THE TASK>
Below is a listing. Write out exactly its lines between the one holding "Sc 1.762 0.986 13.98" and the one holding "Sc 0 8.343 16.498", inclusive.

···

Relaxed structures: Sc7Co2S2

Films of Sc7Co2S2 with (010) faces were cut to different thicknesses. Each has the bulk's composition, and bare surfaces. Indices refer to the conventional cell of the ordered crystal (Imm2). The in-plane lattice was held at the bulk's, and all atoms relaxed.

Sc7Co2S2 (Imm2), relaxed in PBEsol:
{"group": "Imm2", "cell": {"a": 3.481, "b": 13.545, "c": 8.285}, "sites": [["Co", "4d", 0, 0.2381, 0.9254], ["S", "2a", 0, 0, 0.6584], ["S", "2b", 0, 0.5, 0.7466], ["Sc", "2a", 0, 0, 0.9957], ["Sc", "4d", 0, 0.1198, 0.4065], ["Sc", "4d", 0, 0.3169, 0.6195], ["Sc", "4d", 0, 0.3627, 0.2486]]}

Sc7Co2S2 (Imm2), relaxed in r2SCAN+rVV10:
{"group": "Imm2", "cell": {"a": 3.515, "b": 13.604, "c": 8.394}, "sites": [["Co", "4d", 0, 0.2374, 0.0744], ["S", "2a", 0, 0, 0.3462], ["S", "2b", 0, 0.5, 0.2522], ["Sc", "2a", 0, 0, 0.0022], ["Sc", "4d", 0, 0.1215, 0.5949], ["Sc", "4d", 0, 0.3158, 0.3803], ["Sc", "4d", 0, 0.3637, 0.7498]]}

The (010) surface of Sc7Co2S2 (Imm2), 6.8 Å film, relaxed in r2SCAN:
11
Lattice="3.5233 0 0 0 8.4339 0 0 0 19.4504" pbc="T T F"
Sc 0 5.22 7.04
Co 1.762 3.646 7.22
Sc 0 2.048 7.909
Sc 1.762 7.629 8.143
S 1.762 1.19 9.725
Sc 1.762 4.274 9.725
S 0 6.371 9.725
Sc 1.762 7.629 11.307
Sc 0 2.048 11.541
Co 1.762 3.646 12.23
Sc 0 5.22 12.411

The (010) surface of Sc7Co2S2 (Imm2), 6.8 Å film, relaxed in PBEsol:
11
Lattice="3.4815 0 0 0 8.2851 0 0 0 19.4504" pbc="T T F"
Sc 0 5.154 7.085
Co 1.741 3.575 7.23
Sc 0 1.984 7.908
Sc 1.741 7.499 8.184
S 1.741 1.224 9.725
Sc 1.741 4.166 9.725
S 0 6.242 9.725
Sc 1.741 7.499 11.267
Sc 0 1.984 11.542
Co 1.741 3.575 12.221
Sc 0 5.154 12.365

The (010) surface of Sc7Co2S2 (Imm2), 6.8 Å film, relaxed in r2SCAN+rVV10:
11
Lattice="3.5147 0 0 0 8.3943 0 0 0 19.4504" pbc="T T F"
Sc 0 5.201 7.041
Co 1.757 3.627 7.218
Sc 0 2.034 7.906
Sc 1.757 7.595 8.147
S 1.757 1.196 9.725
Sc 1.757 4.245 9.725
S 0 6.337 9.725
Sc 1.757 7.595 11.304
Sc 0 2.034 11.545
Co 1.757 3.627 12.232
Sc 0 5.201 12.41

The (010) surface of Sc7Co2S2 (Imm2), 13.5 Å film, relaxed in r2SCAN:
22
Lattice="3.5233 0 0 0 8.4339 0 0 0 26.2228" pbc="T T F"
Sc 0 5.26 7.005
Co 1.762 3.641 7.17
Sc 0 2.043 7.894
Sc 1.762 7.683 8.11
Sc 1.762 4.247 9.568
S 0 6.343 9.622
S 1.762 1.243 9.752
Sc 1.762 7.609 11.378
Sc 0 2.096 11.584
Sc 0 5.183 12.184
Co 1.762 3.573 12.972
Co 0 7.79 13.251
Sc 1.762 0.966 14.039
Sc 1.762 6.313 14.639
Sc 0 3.392 14.845
S 0 5.46 16.471
S 1.762 2.126 16.601
Sc 0 0.03 16.655
Sc 0 3.466 18.113
Sc 1.762 6.26 18.328
Co 0 7.858 19.053
Sc 1.762 1.043 19.218

The (010) surface of Sc7Co2S2 (Imm2), 13.5 Å film, relaxed in PBEsol:
22
Lattice="3.4815 0 0 0 8.2851 0 0 0 26.2228" pbc="T T F"
Sc 0 5.19 7.077
Co 1.741 3.576 7.226
Sc 0 1.977 7.913
Sc 1.741 7.55 8.183
Sc 1.741 4.142 9.618
S 0 6.221 9.663
S 1.741 1.272 9.776
Sc 1.741 7.485 11.365
Sc 0 2.038 11.604
Sc 0 5.098 12.182
Co 1.741 3.51 12.97
Co 0 7.652 13.253
Sc 1.741 0.955 14.04
Sc 1.741 6.181 14.619
Sc 0 3.342 14.858
S 0 5.415 16.447
S 1.741 2.079 16.56
Sc 0 8.284 16.605
Sc 0 3.407 18.04
Sc 1.741 6.12 18.309
Co 0 7.718 18.997
Sc 1.741 1.047 19.146

The (010) surface of Sc7Co2S2 (Imm2), 13.5 Å film, relaxed in r2SCAN+rVV10:
22
Lattice="3.5147 0 0 0 8.3943 0 0 0 26.2228" pbc="T T F"
Sc 0 5.238 7.014
Co 1.757 3.622 7.18
Sc 0 2.029 7.9
Sc 1.757 7.648 8.121
Sc 1.757 4.22 9.583
S 0 6.314 9.633
S 1.757 1.245 9.76
Sc 1.757 7.574 11.378
Sc 0 2.08 11.591
Sc 0 5.159 12.181
Co 1.757 3.562 12.974
Co 0 7.759 13.249
Sc 1.757 0.962 14.042
Sc 1.757 6.277 14.632
Sc 0 3.376 14.845
S 0 5.442 16.463
Sc 0 0.023 16.64
S 1.757 2.117 16.59
Sc 0 3.451 18.102
Sc 1.757 6.226 18.323
Co 0 7.819 19.042
Sc 1.757 1.041 19.209

The (010) surface of Sc7Co2S2 (Imm2), 20.3 Å film, relaxed in r2SCAN:
33
Lattice="3.5233 0 0 0 8.4339 0 0 0 32.9952" pbc="T T F"
Sc 0 5.272 6.98
Co 1.762 3.653 7.141
Sc 0 2.057 7.874
Sc 1.762 7.695 8.088
Sc 1.762 4.262 9.541
S 0 6.357 9.601
S 1.762 1.25 9.729
Sc 1.762 7.616 11.36
Sc 0 2.124 11.548
Sc 0 5.194 12.159
Co 1.762 3.592 12.948
Co 0 7.768 13.262
Sc 1.762 0.986 13.98
Sc 1.762 6.296 14.633
Sc 0 3.399 14.841
S 1.762 2.059 16.498
S 0 5.493 16.498
Sc 0 8.387 16.498
Sc 0 3.399 18.154
Sc 1.762 6.296 18.362
Sc 1.762 0.986 19.015
Co 0 7.768 19.733
Co 1.762 3.592 20.047
Sc 0 5.194 20.837
Sc 0 2.124 21.448
Sc 1.762 7.616 21.635
S 1.762 1.25 23.266
S 0 6.357 23.395
Sc 1.762 4.262 23.454
Sc 1.762 7.695 24.907
Sc 0 2.057 25.121
Co 1.762 3.653 25.854
Sc 0 5.272 26.015

The (010) surface of Sc7Co2S2 (Imm2), 20.3 Å film, relaxed in PBEsol:
33
Lattice="3.4815 0 0 0 8.2851 0 0 0 32.9952" pbc="T T F"
Sc 0 5.198 7.076
Co 1.741 3.583 7.22
Sc 0 1.989 7.917
Sc 1.741 7.561 8.178
Sc 1.741 4.152 9.616
S 0 6.231 9.658
S 1.741 1.28 9.776
Sc 1.741 7.49 11.362
Sc 0 2.058 11.601
Sc 0 5.11 12.181
Co 1.741 3.529 12.968
Co 0 7.635 13.266
Sc 1.741 0.967 14.019
Sc 1.741 6.175 14.633
Sc 0 3.353 14.876
S 1.741 2.022 16.498
S 0 5.44 16.498
Sc 0 8.229 16.498
Sc 0 3.353 18.119
Sc 1.741 6.175 18.362
Sc 1.741 0.967 18.976
Co 0 7.635 19.729
Co 1.741 3.529 20.027
Sc 0 5.11 20.814
Sc 0 2.058 21.394
Sc 1.741 7.49 21.633
S 1.741 1.28 23.219
S 0 6.231 23.337
Sc 1.741 4.152 23.38
Sc 1.741 7.561 24.817
Sc 0 1.989 25.078
Co 1.741 3.583 25.775
Sc 0 5.198 25.919

The (010) surface of Sc7Co2S2 (Imm2), 20.3 Å film, relaxed in r2SCAN+rVV10:
33
Lattice="3.5147 0 0 0 8.3943 0 0 0 32.9952" pbc="T T F"
Sc 0 5.25 6.999
Co 1.757 3.633 7.16
Sc 0 2.043 7.889
Sc 1.757 7.661 8.106
Sc 1.757 4.236 9.565
S 0 6.327 9.618
S 1.757 1.253 9.747
Sc 1.757 7.58 11.367
Sc 0 2.108 11.564
Sc 0 5.171 12.164
Co 1.757 3.581 12.959
Co 0 7.736 13.266
Sc 1.757 0.981 13.991
Sc 1.757 6.26 14.632
Sc 0 3.382 14.849
S 1.757 2.05 16.498
S 0 5.471 16.498
Sc 0 8.343 16.498
Sc 0 3.382 18.147
Sc 1.757 6.26 18.364
Sc 1.757 0.981 19.005
Co 0 7.736 19.729
Co 1.757 3.581 20.036
Sc 0 5.171 20.831
Sc 0 2.108 21.431
Sc 1.757 7.58 21.628
S 1.757 1.253 23.248
Sc 1.757 4.236 23.43
S 0 6.327 23.377
Sc 1.757 7.661 24.889
Sc 0 2.043 25.106
Co 1.757 3.633 25.835
Sc 0 5.25 25.996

···

ANSWER SPACE>
Sc 1.762 0.986 13.98
Sc 1.762 6.296 14.633
Sc 0 3.399 14.841
S 1.762 2.059 16.498
S 0 5.493 16.498
Sc 0 8.387 16.498
Sc 0 3.399 18.154
Sc 1.762 6.296 18.362
Sc 1.762 0.986 19.015
Co 0 7.768 19.733
Co 1.762 3.592 20.047
Sc 0 5.194 20.837
Sc 0 2.124 21.448
Sc 1.762 7.616 21.635
S 1.762 1.25 23.266
S 0 6.357 23.395
Sc 1.762 4.262 23.454
Sc 1.762 7.695 24.907
Sc 0 2.057 25.121
Co 1.762 3.653 25.854
Sc 0 5.272 26.015

The (010) surface of Sc7Co2S2 (Imm2), 20.3 Å film, relaxed in PBEsol:
33
Lattice="3.4815 0 0 0 8.2851 0 0 0 32.9952" pbc="T T F"
Sc 0 5.198 7.076
Co 1.741 3.583 7.22
Sc 0 1.989 7.917
Sc 1.741 7.561 8.178
Sc 1.741 4.152 9.616
S 0 6.231 9.658
S 1.741 1.28 9.776
Sc 1.741 7.49 11.362
Sc 0 2.058 11.601
Sc 0 5.11 12.181
Co 1.741 3.529 12.968
Co 0 7.635 13.266
Sc 1.741 0.967 14.019
Sc 1.741 6.175 14.633
Sc 0 3.353 14.876
S 1.741 2.022 16.498
S 0 5.44 16.498
Sc 0 8.229 16.498
Sc 0 3.353 18.119
Sc 1.741 6.175 18.362
Sc 1.741 0.967 18.976
Co 0 7.635 19.729
Co 1.741 3.529 20.027
Sc 0 5.11 20.814
Sc 0 2.058 21.394
Sc 1.741 7.49 21.633
S 1.741 1.28 23.219
S 0 6.231 23.337
Sc 1.741 4.152 23.38
Sc 1.741 7.561 24.817
Sc 0 1.989 25.078
Co 1.741 3.583 25.775
Sc 0 5.198 25.919

The (010) surface of Sc7Co2S2 (Imm2), 20.3 Å film, relaxed in r2SCAN+rVV10:
33
Lattice="3.5147 0 0 0 8.3943 0 0 0 32.9952" pbc="T T F"
Sc 0 5.25 6.999
Co 1.757 3.633 7.16
Sc 0 2.043 7.889
Sc 1.757 7.661 8.106
Sc 1.757 4.236 9.565
S 0 6.327 9.618
S 1.757 1.253 9.747
Sc 1.757 7.58 11.367
Sc 0 2.108 11.564
Sc 0 5.171 12.164
Co 1.757 3.581 12.959
Co 0 7.736 13.266
Sc 1.757 0.981 13.991
Sc 1.757 6.26 14.632
Sc 0 3.382 14.849
S 1.757 2.05 16.498
S 0 5.471 16.498
Sc 0 8.343 16.498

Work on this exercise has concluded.